### Task objective
In the records below, find each line that holds "aluminum" and return it.

Collected data:
# # # # # # #

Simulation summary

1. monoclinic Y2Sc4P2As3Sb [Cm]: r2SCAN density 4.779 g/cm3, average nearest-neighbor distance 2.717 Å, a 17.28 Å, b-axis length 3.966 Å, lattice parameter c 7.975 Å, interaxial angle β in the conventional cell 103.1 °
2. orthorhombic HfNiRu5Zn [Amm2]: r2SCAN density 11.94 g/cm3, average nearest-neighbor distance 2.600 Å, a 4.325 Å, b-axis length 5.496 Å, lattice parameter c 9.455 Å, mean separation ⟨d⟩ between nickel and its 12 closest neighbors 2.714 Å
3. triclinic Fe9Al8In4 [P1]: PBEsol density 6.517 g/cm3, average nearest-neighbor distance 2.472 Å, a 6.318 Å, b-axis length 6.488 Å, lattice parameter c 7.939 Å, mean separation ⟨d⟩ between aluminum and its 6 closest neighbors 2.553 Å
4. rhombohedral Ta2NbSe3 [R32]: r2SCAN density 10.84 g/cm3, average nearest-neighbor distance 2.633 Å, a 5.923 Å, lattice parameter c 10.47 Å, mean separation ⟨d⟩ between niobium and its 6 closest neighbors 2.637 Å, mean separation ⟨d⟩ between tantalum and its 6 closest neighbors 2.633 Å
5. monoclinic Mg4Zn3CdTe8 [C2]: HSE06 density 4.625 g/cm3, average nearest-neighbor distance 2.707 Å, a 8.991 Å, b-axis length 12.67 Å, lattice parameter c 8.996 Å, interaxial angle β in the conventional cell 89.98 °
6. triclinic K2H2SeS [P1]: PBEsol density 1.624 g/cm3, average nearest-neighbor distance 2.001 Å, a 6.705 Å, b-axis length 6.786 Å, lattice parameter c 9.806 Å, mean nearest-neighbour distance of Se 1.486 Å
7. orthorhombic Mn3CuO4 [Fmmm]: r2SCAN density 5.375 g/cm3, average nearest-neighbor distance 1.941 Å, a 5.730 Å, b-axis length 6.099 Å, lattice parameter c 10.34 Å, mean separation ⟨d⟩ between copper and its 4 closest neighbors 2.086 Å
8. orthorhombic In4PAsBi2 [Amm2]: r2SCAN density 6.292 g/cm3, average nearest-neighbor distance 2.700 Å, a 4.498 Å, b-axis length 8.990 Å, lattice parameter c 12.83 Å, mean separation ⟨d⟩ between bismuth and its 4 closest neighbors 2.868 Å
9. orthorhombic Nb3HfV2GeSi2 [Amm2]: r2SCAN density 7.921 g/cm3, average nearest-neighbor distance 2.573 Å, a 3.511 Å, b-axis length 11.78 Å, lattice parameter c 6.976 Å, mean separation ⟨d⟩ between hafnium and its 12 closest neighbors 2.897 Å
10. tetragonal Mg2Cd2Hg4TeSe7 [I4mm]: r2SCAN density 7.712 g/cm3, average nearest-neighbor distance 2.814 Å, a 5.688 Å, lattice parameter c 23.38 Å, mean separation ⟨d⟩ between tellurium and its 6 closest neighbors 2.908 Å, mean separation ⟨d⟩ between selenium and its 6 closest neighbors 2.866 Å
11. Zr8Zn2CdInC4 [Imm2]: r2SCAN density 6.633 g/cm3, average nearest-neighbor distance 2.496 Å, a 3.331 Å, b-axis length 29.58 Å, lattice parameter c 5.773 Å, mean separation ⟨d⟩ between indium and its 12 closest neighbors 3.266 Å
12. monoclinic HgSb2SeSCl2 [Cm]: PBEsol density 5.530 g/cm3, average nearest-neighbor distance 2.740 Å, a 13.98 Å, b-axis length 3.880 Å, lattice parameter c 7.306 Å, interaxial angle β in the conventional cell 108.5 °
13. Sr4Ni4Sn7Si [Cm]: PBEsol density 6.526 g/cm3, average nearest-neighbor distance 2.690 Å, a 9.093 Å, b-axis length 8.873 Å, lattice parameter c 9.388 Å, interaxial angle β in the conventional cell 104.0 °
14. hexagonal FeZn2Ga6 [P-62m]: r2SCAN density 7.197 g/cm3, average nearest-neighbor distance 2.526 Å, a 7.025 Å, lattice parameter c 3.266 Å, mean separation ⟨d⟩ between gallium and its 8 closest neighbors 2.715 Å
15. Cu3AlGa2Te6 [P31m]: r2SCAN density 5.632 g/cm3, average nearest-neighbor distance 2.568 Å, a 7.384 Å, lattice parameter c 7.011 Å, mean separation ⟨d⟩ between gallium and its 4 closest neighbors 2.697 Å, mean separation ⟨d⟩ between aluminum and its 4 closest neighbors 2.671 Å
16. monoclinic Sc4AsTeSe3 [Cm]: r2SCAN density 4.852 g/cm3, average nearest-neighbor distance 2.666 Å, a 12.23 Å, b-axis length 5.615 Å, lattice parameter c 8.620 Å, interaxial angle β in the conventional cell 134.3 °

# # # # # # #

### Solution to the problem
3. triclinic Fe9Al8In4 [P1]: PBEsol density 6.517 g/cm3, average nearest-neighbor distance 2.472 Å, a 6.318 Å, b-axis length 6.488 Å, lattice parameter c 7.939 Å, mean separation ⟨d⟩ between aluminum and its 6 closest neighbors 2.553 Å
15. Cu3AlGa2Te6 [P31m]: r2SCAN density 5.632 g/cm3, average nearest-neighbor distance 2.568 Å, a 7.384 Å, lattice parameter c 7.011 Å, mean separation ⟨d⟩ between gallium and its 4 closest neighbors 2.697 Å, mean separation ⟨d⟩ between aluminum and its 4 closest neighbors 2.671 Å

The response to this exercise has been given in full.